Copy every line of the entries that has the string "this" in it.

>>>

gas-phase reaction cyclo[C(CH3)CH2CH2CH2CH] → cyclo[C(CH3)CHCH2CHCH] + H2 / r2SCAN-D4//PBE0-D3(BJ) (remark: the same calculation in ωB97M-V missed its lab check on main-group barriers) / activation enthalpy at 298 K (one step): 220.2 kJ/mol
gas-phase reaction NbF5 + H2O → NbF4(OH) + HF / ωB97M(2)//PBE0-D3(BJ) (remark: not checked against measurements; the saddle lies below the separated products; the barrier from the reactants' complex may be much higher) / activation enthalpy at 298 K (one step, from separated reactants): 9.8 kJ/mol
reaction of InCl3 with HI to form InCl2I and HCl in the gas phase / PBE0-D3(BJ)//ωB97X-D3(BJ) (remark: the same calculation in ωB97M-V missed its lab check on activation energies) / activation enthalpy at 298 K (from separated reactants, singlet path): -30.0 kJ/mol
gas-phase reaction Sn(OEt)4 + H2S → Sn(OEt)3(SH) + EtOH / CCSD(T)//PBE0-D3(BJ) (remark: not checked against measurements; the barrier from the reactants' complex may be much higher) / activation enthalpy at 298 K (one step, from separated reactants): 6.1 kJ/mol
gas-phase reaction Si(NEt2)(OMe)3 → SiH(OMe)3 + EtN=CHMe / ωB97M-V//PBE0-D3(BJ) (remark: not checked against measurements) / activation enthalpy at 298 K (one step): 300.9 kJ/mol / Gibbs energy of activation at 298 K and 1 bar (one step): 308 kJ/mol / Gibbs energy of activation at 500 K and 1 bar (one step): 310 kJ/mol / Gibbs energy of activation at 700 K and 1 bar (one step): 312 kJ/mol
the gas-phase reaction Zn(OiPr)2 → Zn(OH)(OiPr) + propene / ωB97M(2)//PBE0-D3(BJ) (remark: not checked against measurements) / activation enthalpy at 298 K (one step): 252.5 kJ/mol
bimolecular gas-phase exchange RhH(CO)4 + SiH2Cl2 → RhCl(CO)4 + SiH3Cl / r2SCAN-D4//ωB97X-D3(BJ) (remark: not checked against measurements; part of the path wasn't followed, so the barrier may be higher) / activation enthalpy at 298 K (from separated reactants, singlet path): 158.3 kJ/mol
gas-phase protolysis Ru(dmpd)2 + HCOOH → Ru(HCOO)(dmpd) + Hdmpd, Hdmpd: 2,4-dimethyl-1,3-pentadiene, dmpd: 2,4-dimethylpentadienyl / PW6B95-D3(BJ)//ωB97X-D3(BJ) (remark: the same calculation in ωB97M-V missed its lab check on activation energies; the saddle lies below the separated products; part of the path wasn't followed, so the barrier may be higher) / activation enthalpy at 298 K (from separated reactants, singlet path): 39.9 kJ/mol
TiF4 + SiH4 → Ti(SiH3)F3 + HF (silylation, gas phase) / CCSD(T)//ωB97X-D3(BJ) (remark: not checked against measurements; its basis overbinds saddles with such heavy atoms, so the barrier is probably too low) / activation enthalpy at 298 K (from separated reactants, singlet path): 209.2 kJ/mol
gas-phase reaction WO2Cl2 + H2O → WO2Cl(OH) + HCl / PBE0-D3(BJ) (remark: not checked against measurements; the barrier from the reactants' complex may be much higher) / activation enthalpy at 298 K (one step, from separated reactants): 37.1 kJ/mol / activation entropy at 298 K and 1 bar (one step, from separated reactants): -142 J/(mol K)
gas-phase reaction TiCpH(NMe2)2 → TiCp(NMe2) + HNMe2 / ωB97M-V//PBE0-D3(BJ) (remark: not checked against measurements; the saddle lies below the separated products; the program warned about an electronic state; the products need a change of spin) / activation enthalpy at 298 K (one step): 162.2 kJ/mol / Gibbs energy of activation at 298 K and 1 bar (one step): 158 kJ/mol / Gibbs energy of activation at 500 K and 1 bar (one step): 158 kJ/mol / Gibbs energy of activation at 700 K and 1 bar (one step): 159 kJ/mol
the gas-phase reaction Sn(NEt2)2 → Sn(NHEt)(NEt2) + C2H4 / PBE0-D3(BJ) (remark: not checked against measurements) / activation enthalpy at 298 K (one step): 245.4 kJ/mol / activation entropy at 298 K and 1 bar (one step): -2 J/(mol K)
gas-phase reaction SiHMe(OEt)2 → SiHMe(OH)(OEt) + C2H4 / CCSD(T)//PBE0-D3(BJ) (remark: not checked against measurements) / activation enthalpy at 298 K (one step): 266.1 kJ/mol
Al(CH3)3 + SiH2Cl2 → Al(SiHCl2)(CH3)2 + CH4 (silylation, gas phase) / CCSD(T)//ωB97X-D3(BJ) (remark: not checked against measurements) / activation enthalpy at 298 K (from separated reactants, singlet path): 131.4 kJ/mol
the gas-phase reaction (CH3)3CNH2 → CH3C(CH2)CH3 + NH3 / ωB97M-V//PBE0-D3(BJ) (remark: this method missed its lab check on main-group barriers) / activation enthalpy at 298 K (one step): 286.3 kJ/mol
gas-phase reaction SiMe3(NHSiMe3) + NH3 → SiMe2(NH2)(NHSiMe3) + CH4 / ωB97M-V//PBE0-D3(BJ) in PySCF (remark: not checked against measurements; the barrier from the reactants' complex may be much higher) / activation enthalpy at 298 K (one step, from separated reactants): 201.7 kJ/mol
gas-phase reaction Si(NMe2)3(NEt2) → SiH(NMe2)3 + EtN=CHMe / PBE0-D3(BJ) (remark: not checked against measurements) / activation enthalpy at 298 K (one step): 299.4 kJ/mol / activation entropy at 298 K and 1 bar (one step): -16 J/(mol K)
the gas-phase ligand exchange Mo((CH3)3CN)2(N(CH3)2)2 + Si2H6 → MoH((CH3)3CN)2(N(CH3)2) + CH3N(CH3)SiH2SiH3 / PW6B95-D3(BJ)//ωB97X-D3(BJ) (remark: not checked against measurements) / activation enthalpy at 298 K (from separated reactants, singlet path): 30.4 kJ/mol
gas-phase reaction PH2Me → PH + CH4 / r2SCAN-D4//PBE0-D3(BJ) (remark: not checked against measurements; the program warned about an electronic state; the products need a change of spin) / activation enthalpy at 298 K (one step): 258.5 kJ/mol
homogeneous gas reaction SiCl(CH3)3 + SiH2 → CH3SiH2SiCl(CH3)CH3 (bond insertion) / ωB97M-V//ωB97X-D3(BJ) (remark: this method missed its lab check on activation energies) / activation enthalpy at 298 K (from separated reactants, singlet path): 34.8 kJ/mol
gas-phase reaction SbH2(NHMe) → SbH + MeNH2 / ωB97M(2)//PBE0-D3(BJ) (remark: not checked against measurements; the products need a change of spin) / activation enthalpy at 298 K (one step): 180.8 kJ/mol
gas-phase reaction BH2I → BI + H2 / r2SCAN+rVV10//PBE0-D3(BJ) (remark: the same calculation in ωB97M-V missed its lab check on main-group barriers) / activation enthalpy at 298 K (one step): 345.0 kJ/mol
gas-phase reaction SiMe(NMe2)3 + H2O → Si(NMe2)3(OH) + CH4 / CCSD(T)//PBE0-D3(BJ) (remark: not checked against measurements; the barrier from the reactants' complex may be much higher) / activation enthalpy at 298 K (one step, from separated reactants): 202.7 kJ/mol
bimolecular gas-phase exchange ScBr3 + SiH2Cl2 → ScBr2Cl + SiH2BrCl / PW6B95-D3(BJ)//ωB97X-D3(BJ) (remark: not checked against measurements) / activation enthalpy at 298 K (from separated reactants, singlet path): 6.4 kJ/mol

<<<

* [The answer]
the gas-phase reaction (CH3)3CNH2 → CH3C(CH2)CH3 + NH3 / ωB97M-V//PBE0-D3(BJ) (remark: this method missed its lab check on main-group barriers) / activation enthalpy at 298 K (one step): 286.3 kJ/mol
homogeneous gas reaction SiCl(CH3)3 + SiH2 → CH3SiH2SiCl(CH3)CH3 (bond insertion) / ωB97M-V//ωB97X-D3(BJ) (remark: this method missed its lab check on activation energies) / activation enthalpy at 298 K (from separated reactants, singlet path): 34.8 kJ/mol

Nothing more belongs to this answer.